Directions: Report all lines of the records that contain "resistivity".

BEGIN Exercise input

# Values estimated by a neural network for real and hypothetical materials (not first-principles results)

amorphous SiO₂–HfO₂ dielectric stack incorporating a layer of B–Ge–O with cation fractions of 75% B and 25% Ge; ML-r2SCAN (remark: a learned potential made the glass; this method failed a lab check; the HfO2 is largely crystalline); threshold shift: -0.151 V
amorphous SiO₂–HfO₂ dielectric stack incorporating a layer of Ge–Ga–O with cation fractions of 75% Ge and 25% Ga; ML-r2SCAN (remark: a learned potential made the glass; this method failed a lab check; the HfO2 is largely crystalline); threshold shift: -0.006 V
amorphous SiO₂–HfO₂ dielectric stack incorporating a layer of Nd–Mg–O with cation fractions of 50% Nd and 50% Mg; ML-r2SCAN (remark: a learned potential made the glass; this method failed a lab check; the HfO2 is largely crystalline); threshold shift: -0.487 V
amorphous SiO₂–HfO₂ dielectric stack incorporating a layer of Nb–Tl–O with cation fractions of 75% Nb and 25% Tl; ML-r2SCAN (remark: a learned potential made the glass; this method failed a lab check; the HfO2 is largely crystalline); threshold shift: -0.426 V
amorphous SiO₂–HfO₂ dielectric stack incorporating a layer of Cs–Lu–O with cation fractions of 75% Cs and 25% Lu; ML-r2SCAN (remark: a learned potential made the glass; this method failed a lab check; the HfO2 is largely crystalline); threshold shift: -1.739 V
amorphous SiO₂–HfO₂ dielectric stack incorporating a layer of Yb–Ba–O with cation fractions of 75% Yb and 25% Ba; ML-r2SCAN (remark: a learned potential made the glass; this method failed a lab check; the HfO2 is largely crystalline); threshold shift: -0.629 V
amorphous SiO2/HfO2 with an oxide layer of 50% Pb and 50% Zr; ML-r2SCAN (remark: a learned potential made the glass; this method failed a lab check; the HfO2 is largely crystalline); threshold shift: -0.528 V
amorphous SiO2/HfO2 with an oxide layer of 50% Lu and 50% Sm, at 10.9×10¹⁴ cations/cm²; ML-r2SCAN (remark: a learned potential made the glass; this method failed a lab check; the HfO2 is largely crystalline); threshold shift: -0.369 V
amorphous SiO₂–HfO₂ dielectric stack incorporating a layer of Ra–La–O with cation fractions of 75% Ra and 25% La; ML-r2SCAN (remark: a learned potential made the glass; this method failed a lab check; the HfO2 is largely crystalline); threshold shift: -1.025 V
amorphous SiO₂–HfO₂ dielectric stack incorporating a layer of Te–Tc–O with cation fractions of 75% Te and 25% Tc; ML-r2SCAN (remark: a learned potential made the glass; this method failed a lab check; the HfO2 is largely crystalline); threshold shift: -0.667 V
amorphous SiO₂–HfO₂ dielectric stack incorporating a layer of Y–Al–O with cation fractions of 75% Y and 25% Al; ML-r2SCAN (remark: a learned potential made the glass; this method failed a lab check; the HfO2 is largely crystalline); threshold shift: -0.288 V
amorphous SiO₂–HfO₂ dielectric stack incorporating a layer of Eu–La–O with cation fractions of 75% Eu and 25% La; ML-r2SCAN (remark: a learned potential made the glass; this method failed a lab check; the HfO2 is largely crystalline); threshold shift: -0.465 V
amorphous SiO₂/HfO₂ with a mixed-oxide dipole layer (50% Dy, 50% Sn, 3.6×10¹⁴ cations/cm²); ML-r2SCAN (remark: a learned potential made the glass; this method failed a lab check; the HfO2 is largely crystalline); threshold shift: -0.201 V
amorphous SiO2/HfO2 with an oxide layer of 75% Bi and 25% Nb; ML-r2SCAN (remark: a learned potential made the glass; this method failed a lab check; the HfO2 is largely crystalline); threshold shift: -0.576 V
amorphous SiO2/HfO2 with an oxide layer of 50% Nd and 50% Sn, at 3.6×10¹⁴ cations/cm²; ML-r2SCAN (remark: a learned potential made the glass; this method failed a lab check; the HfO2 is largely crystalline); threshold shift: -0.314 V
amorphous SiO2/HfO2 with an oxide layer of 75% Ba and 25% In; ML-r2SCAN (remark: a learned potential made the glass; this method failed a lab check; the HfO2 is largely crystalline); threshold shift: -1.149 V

END Exercise input
BEGIN Exercise input

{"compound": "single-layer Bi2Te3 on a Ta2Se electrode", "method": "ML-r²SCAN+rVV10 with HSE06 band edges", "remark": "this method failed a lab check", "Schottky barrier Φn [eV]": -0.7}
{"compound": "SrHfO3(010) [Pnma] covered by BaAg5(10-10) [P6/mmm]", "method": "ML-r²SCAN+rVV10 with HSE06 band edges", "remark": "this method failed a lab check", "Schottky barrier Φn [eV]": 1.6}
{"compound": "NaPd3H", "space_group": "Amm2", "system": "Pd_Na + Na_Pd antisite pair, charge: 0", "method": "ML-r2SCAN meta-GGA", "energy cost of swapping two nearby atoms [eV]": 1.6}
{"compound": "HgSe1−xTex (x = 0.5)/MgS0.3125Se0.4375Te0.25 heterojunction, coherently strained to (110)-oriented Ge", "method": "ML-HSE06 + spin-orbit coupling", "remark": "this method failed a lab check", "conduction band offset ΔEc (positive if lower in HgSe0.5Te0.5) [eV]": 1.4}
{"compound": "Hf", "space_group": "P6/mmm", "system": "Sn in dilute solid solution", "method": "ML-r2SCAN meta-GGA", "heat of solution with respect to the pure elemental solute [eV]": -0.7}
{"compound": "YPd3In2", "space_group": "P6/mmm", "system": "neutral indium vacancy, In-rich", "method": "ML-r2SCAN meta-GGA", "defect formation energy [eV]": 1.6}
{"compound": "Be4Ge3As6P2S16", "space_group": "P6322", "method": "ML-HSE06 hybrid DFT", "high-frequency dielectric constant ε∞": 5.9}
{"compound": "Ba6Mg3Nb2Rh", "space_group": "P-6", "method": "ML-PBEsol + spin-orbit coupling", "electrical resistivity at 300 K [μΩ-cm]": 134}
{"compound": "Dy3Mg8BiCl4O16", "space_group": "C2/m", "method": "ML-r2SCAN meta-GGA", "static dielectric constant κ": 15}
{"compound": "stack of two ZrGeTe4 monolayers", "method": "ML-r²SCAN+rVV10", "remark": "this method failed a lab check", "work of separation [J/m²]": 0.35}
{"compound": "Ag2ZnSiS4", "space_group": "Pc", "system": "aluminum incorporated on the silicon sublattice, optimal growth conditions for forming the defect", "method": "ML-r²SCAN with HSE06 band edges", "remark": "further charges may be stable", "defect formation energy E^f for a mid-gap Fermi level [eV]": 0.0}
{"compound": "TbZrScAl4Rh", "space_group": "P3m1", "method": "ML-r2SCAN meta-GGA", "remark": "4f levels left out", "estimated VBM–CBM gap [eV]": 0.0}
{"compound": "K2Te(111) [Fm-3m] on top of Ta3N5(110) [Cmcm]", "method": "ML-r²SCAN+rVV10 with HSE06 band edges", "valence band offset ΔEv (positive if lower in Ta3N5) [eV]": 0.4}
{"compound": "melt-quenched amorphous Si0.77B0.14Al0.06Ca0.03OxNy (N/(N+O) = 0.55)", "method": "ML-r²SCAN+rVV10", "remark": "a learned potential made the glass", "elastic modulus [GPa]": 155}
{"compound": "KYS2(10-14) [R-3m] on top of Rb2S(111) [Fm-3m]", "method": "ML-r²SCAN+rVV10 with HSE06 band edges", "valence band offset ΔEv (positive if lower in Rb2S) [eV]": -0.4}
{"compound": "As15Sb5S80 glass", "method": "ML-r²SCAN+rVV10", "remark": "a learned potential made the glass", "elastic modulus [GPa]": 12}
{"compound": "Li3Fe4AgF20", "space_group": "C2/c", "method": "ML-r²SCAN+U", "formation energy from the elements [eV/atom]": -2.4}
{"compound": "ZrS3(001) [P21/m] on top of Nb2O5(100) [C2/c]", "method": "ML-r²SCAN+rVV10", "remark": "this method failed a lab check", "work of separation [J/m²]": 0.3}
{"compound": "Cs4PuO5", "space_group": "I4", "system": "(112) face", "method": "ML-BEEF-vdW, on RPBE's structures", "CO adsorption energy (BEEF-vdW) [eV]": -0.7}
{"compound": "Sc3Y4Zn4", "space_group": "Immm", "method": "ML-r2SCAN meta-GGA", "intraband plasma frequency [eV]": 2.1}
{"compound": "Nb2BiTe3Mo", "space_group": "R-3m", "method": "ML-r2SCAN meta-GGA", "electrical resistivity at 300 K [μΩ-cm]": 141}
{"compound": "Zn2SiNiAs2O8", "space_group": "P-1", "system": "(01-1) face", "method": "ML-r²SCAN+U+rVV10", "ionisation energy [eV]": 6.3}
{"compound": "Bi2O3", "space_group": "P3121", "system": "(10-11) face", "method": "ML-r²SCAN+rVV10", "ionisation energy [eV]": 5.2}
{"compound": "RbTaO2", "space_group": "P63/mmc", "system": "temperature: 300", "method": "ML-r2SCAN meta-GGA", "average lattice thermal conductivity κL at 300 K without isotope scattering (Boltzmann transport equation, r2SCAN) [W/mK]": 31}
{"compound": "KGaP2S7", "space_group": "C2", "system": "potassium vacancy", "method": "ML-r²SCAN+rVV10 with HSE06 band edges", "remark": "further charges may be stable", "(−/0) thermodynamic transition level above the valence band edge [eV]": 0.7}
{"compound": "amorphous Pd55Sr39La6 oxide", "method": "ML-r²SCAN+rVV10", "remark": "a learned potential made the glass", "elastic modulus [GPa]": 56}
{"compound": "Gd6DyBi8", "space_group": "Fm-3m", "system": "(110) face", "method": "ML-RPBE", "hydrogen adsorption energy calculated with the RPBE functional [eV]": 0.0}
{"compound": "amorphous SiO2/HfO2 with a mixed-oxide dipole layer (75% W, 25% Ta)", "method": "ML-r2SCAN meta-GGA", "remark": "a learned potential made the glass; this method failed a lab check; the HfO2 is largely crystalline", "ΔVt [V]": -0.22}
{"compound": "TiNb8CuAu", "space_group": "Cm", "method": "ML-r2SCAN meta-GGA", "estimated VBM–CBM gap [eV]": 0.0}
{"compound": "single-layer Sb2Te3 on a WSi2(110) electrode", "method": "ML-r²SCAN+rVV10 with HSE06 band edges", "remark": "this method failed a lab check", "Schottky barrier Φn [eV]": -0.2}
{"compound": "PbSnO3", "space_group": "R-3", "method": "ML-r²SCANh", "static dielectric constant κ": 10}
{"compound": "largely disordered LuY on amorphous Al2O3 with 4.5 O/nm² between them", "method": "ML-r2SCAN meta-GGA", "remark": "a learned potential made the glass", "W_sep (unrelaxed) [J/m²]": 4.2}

END Exercise input
BEGIN Exercise input

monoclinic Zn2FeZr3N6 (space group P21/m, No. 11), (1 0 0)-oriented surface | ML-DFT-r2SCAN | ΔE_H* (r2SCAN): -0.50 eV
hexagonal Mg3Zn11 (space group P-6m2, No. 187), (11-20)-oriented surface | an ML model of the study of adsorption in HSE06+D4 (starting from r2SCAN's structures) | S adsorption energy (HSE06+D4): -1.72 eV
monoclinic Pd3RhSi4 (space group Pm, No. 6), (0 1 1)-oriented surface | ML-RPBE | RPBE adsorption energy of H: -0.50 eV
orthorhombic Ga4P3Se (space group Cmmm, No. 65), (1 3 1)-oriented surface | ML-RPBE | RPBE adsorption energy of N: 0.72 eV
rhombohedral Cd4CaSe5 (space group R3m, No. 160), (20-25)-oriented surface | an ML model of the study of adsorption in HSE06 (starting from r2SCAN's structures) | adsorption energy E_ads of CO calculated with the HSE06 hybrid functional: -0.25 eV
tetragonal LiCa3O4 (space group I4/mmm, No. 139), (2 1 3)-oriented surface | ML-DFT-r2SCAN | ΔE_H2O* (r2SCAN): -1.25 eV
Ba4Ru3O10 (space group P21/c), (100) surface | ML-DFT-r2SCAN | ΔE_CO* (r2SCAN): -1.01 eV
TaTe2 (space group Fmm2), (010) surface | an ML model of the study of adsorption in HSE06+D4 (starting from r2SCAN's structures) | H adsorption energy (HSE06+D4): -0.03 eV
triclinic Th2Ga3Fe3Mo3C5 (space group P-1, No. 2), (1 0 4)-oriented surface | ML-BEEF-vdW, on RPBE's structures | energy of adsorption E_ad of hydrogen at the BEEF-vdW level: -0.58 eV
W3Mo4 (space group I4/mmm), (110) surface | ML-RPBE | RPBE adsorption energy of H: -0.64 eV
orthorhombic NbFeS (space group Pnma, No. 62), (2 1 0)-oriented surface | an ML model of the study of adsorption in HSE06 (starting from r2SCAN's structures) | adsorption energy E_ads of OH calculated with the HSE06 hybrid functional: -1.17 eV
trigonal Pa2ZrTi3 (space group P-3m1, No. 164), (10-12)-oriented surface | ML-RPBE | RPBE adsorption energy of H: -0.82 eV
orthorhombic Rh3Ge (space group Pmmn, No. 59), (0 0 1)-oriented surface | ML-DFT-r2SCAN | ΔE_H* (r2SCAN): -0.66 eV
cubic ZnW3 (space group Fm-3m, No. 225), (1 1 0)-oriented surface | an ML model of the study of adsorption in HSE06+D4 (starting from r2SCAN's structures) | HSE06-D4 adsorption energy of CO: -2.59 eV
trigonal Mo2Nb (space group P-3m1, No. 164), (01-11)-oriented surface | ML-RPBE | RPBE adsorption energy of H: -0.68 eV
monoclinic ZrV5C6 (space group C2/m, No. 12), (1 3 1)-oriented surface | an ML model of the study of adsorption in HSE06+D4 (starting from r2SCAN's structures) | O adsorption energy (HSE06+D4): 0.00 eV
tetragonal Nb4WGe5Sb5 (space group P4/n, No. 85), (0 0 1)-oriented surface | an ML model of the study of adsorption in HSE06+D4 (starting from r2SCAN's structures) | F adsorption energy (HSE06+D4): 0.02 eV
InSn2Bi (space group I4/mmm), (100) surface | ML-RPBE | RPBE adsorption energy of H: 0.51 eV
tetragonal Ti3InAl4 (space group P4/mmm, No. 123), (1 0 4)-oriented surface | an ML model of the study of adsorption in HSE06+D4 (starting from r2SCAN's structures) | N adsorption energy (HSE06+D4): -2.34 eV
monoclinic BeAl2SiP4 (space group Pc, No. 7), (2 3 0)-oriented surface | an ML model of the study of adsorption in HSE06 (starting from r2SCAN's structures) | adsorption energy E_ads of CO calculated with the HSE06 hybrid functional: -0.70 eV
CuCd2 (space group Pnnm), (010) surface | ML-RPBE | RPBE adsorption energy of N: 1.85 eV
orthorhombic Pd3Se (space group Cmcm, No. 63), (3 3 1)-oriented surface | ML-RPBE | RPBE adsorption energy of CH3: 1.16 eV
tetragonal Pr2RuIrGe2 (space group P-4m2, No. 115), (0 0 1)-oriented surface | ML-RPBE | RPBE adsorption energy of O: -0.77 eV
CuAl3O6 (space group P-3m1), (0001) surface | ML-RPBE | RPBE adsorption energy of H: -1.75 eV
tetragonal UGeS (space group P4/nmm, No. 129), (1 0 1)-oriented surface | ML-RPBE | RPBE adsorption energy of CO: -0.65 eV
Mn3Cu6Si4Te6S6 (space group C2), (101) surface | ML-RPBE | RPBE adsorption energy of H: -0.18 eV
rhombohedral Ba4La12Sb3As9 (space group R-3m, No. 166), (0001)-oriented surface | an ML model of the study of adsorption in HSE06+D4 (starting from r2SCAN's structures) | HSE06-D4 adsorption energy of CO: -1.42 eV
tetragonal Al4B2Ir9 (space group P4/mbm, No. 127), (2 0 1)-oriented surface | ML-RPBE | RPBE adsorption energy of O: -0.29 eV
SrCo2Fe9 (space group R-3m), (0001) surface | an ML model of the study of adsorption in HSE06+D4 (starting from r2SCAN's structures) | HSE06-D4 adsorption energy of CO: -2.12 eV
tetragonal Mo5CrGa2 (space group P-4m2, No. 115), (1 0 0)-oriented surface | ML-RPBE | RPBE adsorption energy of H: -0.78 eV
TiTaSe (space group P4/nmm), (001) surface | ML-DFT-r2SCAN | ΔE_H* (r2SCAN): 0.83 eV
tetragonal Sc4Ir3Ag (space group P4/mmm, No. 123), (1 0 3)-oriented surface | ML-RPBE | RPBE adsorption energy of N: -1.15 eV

END Exercise input

Task result:
{"compound": "Ba6Mg3Nb2Rh", "space_group": "P-6", "method": "ML-PBEsol + spin-orbit coupling", "electrical resistivity at 300 K [μΩ-cm]": 134}
{"compound": "Nb2BiTe3Mo", "space_group": "R-3m", "method": "ML-r2SCAN meta-GGA", "electrical resistivity at 300 K [μΩ-cm]": 141}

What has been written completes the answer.